▸ **Exercise brief**:
All records must be restated word for word.

::: Dataset entries

Computed values

| crystal | symmetry | system | method | remark | result | lab value |
|---|---|---|---|---|---|---|
| OsTe2 | Pnnm | (010) surface, 6.4 Å film | HSEsol | doubtful: it includes the strain energy of another functional's geometry | surface energy 1.35 J/m2 | - |
| TiRh2Sn intermetallic | I4/mmm, No. 139 | neutral Rh vacancy, 32 atoms per supercell | r²SCAN | - | mean outward shift of the defect site's first shell of neighbours -0.025 Å; largest shift of a host atom 0.126 Å | - |
| SrLaAuIn intermetallic | F-43m, No. 216 | Lu substituting for La, 1-in-8 replacement | WC | - | density of states within about 0.4 eV of the Fermi level 0.668 states/eV per atom | - |
| NiZrGeAs | P4/nmm, No. 129 | Pt substituting for Ni, 1-in-8 replacement | PET-OMat-S (machine-learned potential) | - | substitution energy 0.40 eV | - |
| V8Ir intermetallic | I4/mmm, No. 139 | (100) surface plane, 17.8 Å thick film | HSE06 | - | density of states within about 0.2 eV of the Fermi level 0.727 states/eV per atom | - |
| NiAl3 | Pnma | (001) surface, 7.2 Å film | PBEsol | - | theoretical band gap 0.00 eV | bulk NiAl3 (Pnma): band gap = 0 eV (metallic, no gap) |
| IrPTe | Pmn21 | - | LDA | doubtful: the gap is so narrow that the bands may be inverted | electron effective mass 0.43 m_e | - |
| Ba11Sr3 | C2/m | La substituting for Sr (12-fold site), 1 in 6 | PBEsol | - | substitution energy 0.60 eV | - |
| PdZn3 intermetallic | I4/mmm, No. 139 | - | r²SCAN | - | lattice constant a 3.712 Å; lattice constant c 8.055 Å | - |
| Ca3Ag2 | P4/mbm | (100) surface, 8.0 Å film | HSE06 | doubtful | density of states within about 0.2 eV of the Fermi level 0.722 states/eV per atom | - |
| InGaSb2 | Pmc21 | (110) surface, 11.6 Å film | r²SCAN | - | mean distance to the nearest neighbour 2.678 Å; distance between the film's outermost nuclei 9.625 Å; shortest distance between two atoms 2.575 Å | - |
| Sr4NiO6 (strontium nickel oxide) | R-3c, No. 167 | Se substituting for O, x_Se = 4.17% | r²SCAN | - | lattice constant a 9.711 Å; lattice constant c 12.01 Å; mean distance from the doped site to its nearest neighbour 2.403 Å; change in volume per atom 3.718 % | - |
| Hg8Zn4Se6TeS5 | Cm, No. 8 | - | PET-MAD-S 1.6 (machine-learned potential) | - | formation energy -0.41 eV/atom | - |
| Pd3Ge4 (palladium germanide) | R-3m, No. 166 | - | MACE-MPA-0 (machine-learned potential) | - | lowest optical phonon at the zone centre (negative if imaginary) 52.66 cm⁻¹ | - |
| LiBi3O4At2 | Amm2, No. 38 | - | r²SCAN | - | theoretical band gap 1.45 eV | - |
| Pt2Au2Cu3 intermetallic | P-1, No. 2 | neutral Cu on the Au site, 28-atom supercell, elemental reference states | r²SCAN | - | formation energy -0.19 eV | - |
| Y8C3N | R-3m, No. 166 | - | r²SCAN+SOC | - | formation energy -0.68 eV/atom | - |
| Li4ZnN2 (lithium zinc nitride) | R-3m, No. 166 | (11-20) surface plane, 9.0 Å thick film | HSE06 | - | electron affinity 2.19 eV | - |
| MgTiGa2 intermetallic | P4/mmm, No. 123 | Cd substituting for Mg, 1-in-8 replacement | SevenNet-0 (machine-learned potential) | doubtful: it relaxed to a cell whose proportions differ from the given one's by over 8% | substitution energy 0.24 eV | - |
| Sr2Pt3AuSi4 | P-4m2 | neutral Au vacancy, 40-atom cell | HISS | - | density of states within about 0.4 eV of the Fermi level 0.344 states/eV per atom | - |
| Ti3Ga intermetallic | Pm-3m, No. 221 | (111) surface plane, 13.7 Å thick film | WC | - | density of states within about 0.2 eV of the Fermi level 1.314 states/eV per atom | - |
| CoPd4Al5 intermetallic | P4/mmm, No. 123 | (110) surface plane, 8.5 Å thick film | HSE06 | - | density of states within about 0.2 eV of the Fermi level 0.269 states/eV per atom; spin polarisation near the Fermi level -2.26 %; largest spin moment on one atom 1.660 μB | - |
| CsKPb2Bi2 intermetallic | Cm, No. 8 | As substituting for Bi, 1-in-12 replacement | HSEsol | - | density of states within about 0.4 eV of the Fermi level 0.076 states/eV per atom | - |
| wurtz-stannite Ag2CdGeS4 | - | Bi substituting for Ge, 1-in-4 replacement | LC-ωPBE | doubtful | net spin moment of the cell 0.250 μB; largest spin moment on one atom 0.045 μB | - |
| VSn intermetallic | I4/mmm, No. 139 | (001) surface plane, 14.8 Å thick film | r²SCAN | - | mean distance to the nearest neighbour 2.689 Å; distance between the film's outermost nuclei 12.05 Å; shortest distance between two atoms 2.543 Å | - |
| Y3C (yttrium carbide) | Immm, No. 71 | (010) surface plane, 9.9 Å thick film | r²SCAN | - | work function 2.66 eV | - |
| PdAsS | P2_13, No. 198 | P substituting for S, 1-in-8 replacement | r²SCAN | - | lattice constant a 5.978 Å; mean distance from the doped site to its 4 nearest neighbours 2.409 Å; change in volume per atom -0.673 % | - |
| TaWMo2C4 | P3m1 | N substituting for C (next to 3 Ta and 3 W), 1 in 16 | r²SCAN+rVV10 | - | density of states within about 0.4 eV of the Fermi level 0.292 states/eV per atom | - |
| TiPtAu intermetallic | I4mm, No. 107 | (110) surface plane, 11.8 Å thick film | LDA | doubtful: it includes the strain energy of another functional's geometry | surface energy 2.03 J/m2 | - |
| Zr3Au2Zn4 intermetallic | C2/m, No. 12 | (001) surface plane, 14.0 Å thick film | HISS | - | theoretical band gap 0.00 eV | - |
| K4RuN6O12 | R-3, No. 148 | neutral K vacancy (site 1 of 2), 46 atoms per supercell | r²SCAN | - | mean outward shift of the defect site's first shell of neighbours 0.083 Å; largest shift of a host atom 0.213 Å | - |
| Nb2O2F3 | C2/c | Cl substituting for O, 1 in 8 | PBEsol | - | substitution energy 3.62 eV | - |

::::::

▸ **Result of this exercise**:
Computed values

| crystal | symmetry | system | method | remark | result | lab value |
|---|---|---|---|---|---|---|
| OsTe2 | Pnnm | (010) surface, 6.4 Å film | HSEsol | doubtful: it includes the strain energy of another functional's geometry | surface energy 1.35 J/m2 | - |
| TiRh2Sn intermetallic | I4/mmm, No. 139 | neutral Rh vacancy, 32 atoms per supercell | r²SCAN | - | mean outward shift of the defect site's first shell of neighbours -0.025 Å; largest shift of a host atom 0.126 Å | - |
| SrLaAuIn intermetallic | F-43m, No. 216 | Lu substituting for La, 1-in-8 replacement | WC | - | density of states within about 0.4 eV of the Fermi level 0.668 states/eV per atom | - |
| NiZrGeAs | P4/nmm, No. 129 | Pt substituting for Ni, 1-in-8 replacement | PET-OMat-S (machine-learned potential) | - | substitution energy 0.40 eV | - |
| V8Ir intermetallic | I4/mmm, No. 139 | (100) surface plane, 17.8 Å thick film | HSE06 | - | density of states within about 0.2 eV of the Fermi level 0.727 states/eV per atom | - |
| NiAl3 | Pnma | (001) surface, 7.2 Å film | PBEsol | - | theoretical band gap 0.00 eV | bulk NiAl3 (Pnma): band gap = 0 eV (metallic, no gap) |
| IrPTe | Pmn21 | - | LDA | doubtful: the gap is so narrow that the bands may be inverted | electron effective mass 0.43 m_e | - |
| Ba11Sr3 | C2/m | La substituting for Sr (12-fold site), 1 in 6 | PBEsol | - | substitution energy 0.60 eV | - |
| PdZn3 intermetallic | I4/mmm, No. 139 | - | r²SCAN | - | lattice constant a 3.712 Å; lattice constant c 8.055 Å | - |
| Ca3Ag2 | P4/mbm | (100) surface, 8.0 Å film | HSE06 | doubtful | density of states within about 0.2 eV of the Fermi level 0.722 states/eV per atom | - |
| InGaSb2 | Pmc21 | (110) surface, 11.6 Å film | r²SCAN | - | mean distance to the nearest neighbour 2.678 Å; distance between the film's outermost nuclei 9.625 Å; shortest distance between two atoms 2.575 Å | - |
| Sr4NiO6 (strontium nickel oxide) | R-3c, No. 167 | Se substituting for O, x_Se = 4.17% | r²SCAN | - | lattice constant a 9.711 Å; lattice constant c 12.01 Å; mean distance from the doped site to its nearest neighbour 2.403 Å; change in volume per atom 3.718 % | - |
| Hg8Zn4Se6TeS5 | Cm, No. 8 | - | PET-MAD-S 1.6 (machine-learned potential) | - | formation energy -0.41 eV/atom | - |
| Pd3Ge4 (palladium germanide) | R-3m, No. 166 | - | MACE-MPA-0 (machine-learned potential) | - | lowest optical phonon at the zone centre (negative if imaginary) 52.66 cm⁻¹ | - |
| LiBi3O4At2 | Amm2, No. 38 | - | r²SCAN | - | theoretical band gap 1.45 eV | - |
| Pt2Au2Cu3 intermetallic | P-1, No. 2 | neutral Cu on the Au site, 28-atom supercell, elemental reference states | r²SCAN | - | formation energy -0.19 eV | - |
| Y8C3N | R-3m, No. 166 | - | r²SCAN+SOC | - | formation energy -0.68 eV/atom | - |
| Li4ZnN2 (lithium zinc nitride) | R-3m, No. 166 | (11-20) surface plane, 9.0 Å thick film | HSE06 | - | electron affinity 2.19 eV | - |
| MgTiGa2 intermetallic | P4/mmm, No. 123 | Cd substituting for Mg, 1-in-8 replacement | SevenNet-0 (machine-learned potential) | doubtful: it relaxed to a cell whose proportions differ from the given one's by over 8% | substitution energy 0.24 eV | - |
| Sr2Pt3AuSi4 | P-4m2 | neutral Au vacancy, 40-atom cell | HISS | - | density of states within about 0.4 eV of the Fermi level 0.344 states/eV per atom | - |
| Ti3Ga intermetallic | Pm-3m, No. 221 | (111) surface plane, 13.7 Å thick film | WC | - | density of states within about 0.2 eV of the Fermi level 1.314 states/eV per atom | - |
| CoPd4Al5 intermetallic | P4/mmm, No. 123 | (110) surface plane, 8.5 Å thick film | HSE06 | - | density of states within about 0.2 eV of the Fermi level 0.269 states/eV per atom; spin polarisation near the Fermi level -2.26 %; largest spin moment on one atom 1.660 μB | - |
| CsKPb2Bi2 intermetallic | Cm, No. 8 | As substituting for Bi, 1-in-12 replacement | HSEsol | - | density of states within about 0.4 eV of the Fermi level 0.076 states/eV per atom | - |
| wurtz-stannite Ag2CdGeS4 | - | Bi substituting for Ge, 1-in-4 replacement | LC-ωPBE | doubtful | net spin moment of the cell 0.250 μB; largest spin moment on one atom 0.045 μB | - |
| VSn intermetallic | I4/mmm, No. 139 | (001) surface plane, 14.8 Å thick film | r²SCAN | - | mean distance to the nearest neighbour 2.689 Å; distance between the film's outermost nuclei 12.05 Å; shortest distance between two atoms 2.543 Å | - |
| Y3C (yttrium carbide) | Immm, No. 71 | (010) surface plane, 9.9 Å thick film | r²SCAN | - | work function 2.66 eV | - |
| PdAsS | P2_13, No. 198 | P substituting for S, 1-in-8 replacement | r²SCAN | - | lattice constant a 5.978 Å; mean distance from the doped site to its 4 nearest neighbours 2.409 Å; change in volume per atom -0.673 % | - |
| TaWMo2C4 | P3m1 | N substituting for C (next to 3 Ta and 3 W), 1 in 16 | r²SCAN+rVV10 | - | density of states within about 0.4 eV of the Fermi level 0.292 states/eV per atom | - |
| TiPtAu intermetallic | I4mm, No. 107 | (110) surface plane, 11.8 Å thick film | LDA | doubtful: it includes the strain energy of another functional's geometry | surface energy 2.03 J/m2 | - |
| Zr3Au2Zn4 intermetallic | C2/m, No. 12 | (001) surface plane, 14.0 Å thick film | HISS | - | theoretical band gap 0.00 eV | - |
| K4RuN6O12 | R-3, No. 148 | neutral K vacancy (site 1 of 2), 46 atoms per supercell | r²SCAN | - | mean outward shift of the defect site's first shell of neighbours 0.083 Å; largest shift of a host atom 0.213 Å | - |
| Nb2O2F3 | C2/c | Cl substituting for O, 1 in 8 | PBEsol | - | substitution energy 3.62 eV | - |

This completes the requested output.